Description of the task »
Using the listing below, please count the lines that contain the string "Fermi". Only the number is wanted.
Supplied data below:
ML estimates for known or invented materials (not first-principles results):

ZnSi6H2O4N2·2H2O (space group P-1) / ML-r2SCAN and r2SCAN+rVV10 / high-frequency relative permittivity 2.7
rhombohedral ReCu₂Cl₆ (space group No. 148) / ML-r²SCAN / high-frequency relative permittivity 5.4
monoclinic TiBe₂O₄ (space group No. 15) / ML-r²SCAN / high-frequency relative permittivity 4.5
TeS2O8 (space group P1) / ML-r²SCAN / optical dielectric constant calculated with r2SCAN 3.3
triclinic Al₁₅Mg₂₄SbN₃₂ (space group No. 1) / ML-r²SCAN / optical dielectric constant calculated with r2SCAN 4.7
monoclinic TcW₈Sn₇O₃₂ (space group No. 5) / ML-r²SCAN / optical dielectric constant calculated with r2SCAN 6.0
orthorhombic B₂InSbO₇ (space group No. 74) / ML-r²SCAN / high-frequency relative permittivity 3.5
orthorhombic PdMoFeGaO₈ (space group No. 31) / ML-r²SCAN / high-frequency relative permittivity 8
Cu2Ti3O8 (space group C2/m) / ML-HSE06 / high-frequency relative permittivity 4.9
triclinic Cu₃VNa₉Cs₂Se₉ (space group No. 1) / ML-r²SCAN / optical dielectric constant calculated with r2SCAN 4.7
C9H12O3S (space group P21) / ML-r²SCAN / optical dielectric constant calculated with r2SCAN 2.6
NdNb3InBP6O27 (space group P-42m) / ML-r²SCAN / high-frequency relative permittivity 3.2
tetragonal BeCsAs (space group No. 129) / ML-r²SCAN / optical dielectric constant calculated with r2SCAN 6.4
triclinic C₂₂H₂₄N₂NiO₈ (space group No. 2) / ML-HSE06 / high-frequency relative permittivity 2.9
monoclinic BaCo₃P₄O₁₄ (space group No. 3) / ML-r2SCAN+U and HSE06 / high-frequency relative permittivity 2.9
triclinic GaCsSiO₄ (space group No. 2) / ML-r²SCAN / high-frequency relative permittivity 2.6
rhombohedral MoBa₃O₆ (space group No. 146) / ML-r²SCAN / high-frequency relative permittivity 4.3
monoclinic Bi₆Ba₄Se₁₃ (space group No. 11) / ML-r2SCAN and r2SCAN+rVV10 / high-frequency relative permittivity 11
monoclinic MoRa₂F₈ (space group No. 12) / ML-HSE06 / high-frequency relative permittivity 2.3
triclinic BaCON₂H₄Cl₂ (space group No. 2) / ML-r2SCAN and r2SCAN+rVV10 / high-frequency relative permittivity 2.7
monoclinic ZnMg₄As₂I₄ (space group No. 4) / ML-r²SCAN / high-frequency relative permittivity 4.5
orthorhombic SbInS₃ (space group No. 19) / ML-r2SCAN and r2SCAN+rVV10 / high-frequency relative permittivity 8.0
cubic Ga₄ZnBaS₈ (space group No. 227) / ML-r²SCAN / high-frequency relative permittivity 6.8
monoclinic AlSrH₅ (space group No. 14) / ML-r²SCAN / high-frequency relative permittivity 4.1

1. Bi3O4F (C2/c): ML-r²SCAN static dielectric constant 25.0
2. a-(SiO2)0.693(B2O3)0.281(Li2O)0.026: ML-r²SCAN+rVV10 (remark: a learned potential made the glass) formation energy -2.79 eV/atom
3. Cu3TaS4(110) [P-43m]/PbSe(110) [Fm-3m] heterojunction: ML-r²SCAN+rVV10 with HSE06 band edges valence offset (film less substrate) -0.64 eV
4. a-(SnO2)0.5(ZnO)0.413(Al2O3)0.087: ML-r²SCAN+rVV10 (remark: a learned potential made the glass) Young's modulus 122 GPa
5. amorphous Si41La40Ti19 oxide: an ML model of a learned potential density 4.42 g/cm³
6. Hf(10-10) [P6_3/mmc]/LaCuO2(01-12) [R-3m] Schottky contact, coincidence cell 2: ML-r²SCAN+rVV10 with HSE06 band edges (remark: this method failed a lab check) electron barrier 1.09 eV
7. a-(SiO2)0.605(Al2O3)0.128(MgO)0.233(B2O3)0.035: ML-r²SCAN+rVV10 (remark: a learned potential made the glass) formation energy -2.99 eV/atom
8. FeCo(110) [Pm-3m]/Si2N2O(010) [Cmc2_1] Schottky contact: ML-r²SCAN+rVV10 with HSE06 band edges (remark: this method failed a lab check) electron barrier 4.04 eV
9. Bi2AuBP4 (I-42m): ML-HSE06+D3 formation energy 0.10 eV/atom
10. Al4NbTaNa2O12 (R-3), (10-11) surface: ML-r²SCAN surface energy 1.13 J/m2
11. Bi6Sn3Gd3Cl3O17 (C2): ML-r²SCAN electronic permittivity by r2SCAN 5.43
12. SrAl2S4 (Cc): ML-r²SCAN and r²SCAN+rVV10 static dielectric constant 9.7
13. EuK4P2S8 (Ibam), C_P, in the growth that favours it most: ML-r²SCAN with HSE06 band edges (remark: further charges may be stable) formation energy with Fermi level in mid gap 1.34 eV
14. AlGaSc (P-62m): ML-r²SCAN plasma frequency 3.46 eV
15. amorphous Zn83Hf17 oxide: ML-r²SCAN+rVV10 (remark: a learned potential made the glass) density 6.46 g/cm³
16. C12H12Cl2CuN4O10 (P-1): ML-HSE06 predicted band gap 3.74 eV
17. MoInP2 (P4/mmm): ML-r²SCAN shear modulus 48.7 GPa
18. Fe2Ga2TiO8 (P1): ML-r²SCAN static dielectric constant 21.0
19. a-(TiO2)0.702(BaO)0.234(Ga2O3)0.064: ML-r²SCAN (remark: a learned potential made the glass) static dielectric constant 20.6
20. CdBaGeO4 (Ama2): ML-r²SCAN and r²SCAN+rVV10 electronic permittivity 3.41
21. Au12Mg8Sr3Ba (C2/m), (100) surface: ML-r²SCAN surface energy 0.73 J/m2
22. Ga3CaSr2N3 (P-6m2): ML-r²SCAN resistivity at 300 K 36.0 μΩ cm
23. RhV (Cmmm): ML-r²SCAN shear modulus 100 GPa
24. InxGa1−xAs (x = 0.125)/GaAs1−xPx (x = 0.125) interface, (001) orientation, at the in-plane lattice constant of ZnSe: ML-HSE06 + SOC (remark: this method failed a lab check) hole barrier from the first layer into the second 0.10 eV
25. crystalline MoNbN2 on amorphous HfSiO4: ML-r²SCAN (remark: a learned potential made the glass; this method failed a lab check) effective work function 4.03 eV
26. Ga2CsP5O16 (Pc), P_i, in the growth that favours it most: ML-r²SCAN with HSE06 band edges (remark: further charges may be stable) formation energy with Fermi level in mid gap 4.61 eV
27. tantalum oxide phosphate (C2/c): ML-r²SCAN (remark: without LO-TO splitting) highest zone-center phonon 1175 cm-1
28. triclinic dibasic calcium phosphate (P1), (101) surface, from the bulk band edges: ML-HSE06 ionization potential 7.86 eV
29. Cu2(CaH4N2Se)(CaN)2 (P21): ML-r²SCAN (remark: without LO-TO splitting) highest zone-center phonon 3390 cm-1
30. TiCo4Ba3O12 (R-3): ML-r²SCAN bulk modulus 130 GPa
31. a-(SiO2)0.701(La2O3)0.24(Al2O3)0.058: ML-HSE06 (remark: a learned potential made the glass) predicted gap with tail states 5.77 eV
32. a-Si0.7Y0.25Al0.05O1.637N0.142: ML-r²SCAN (remark: a learned potential made the glass) static dielectric constant 7.6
End of Supplied data.
Exercise answer »
2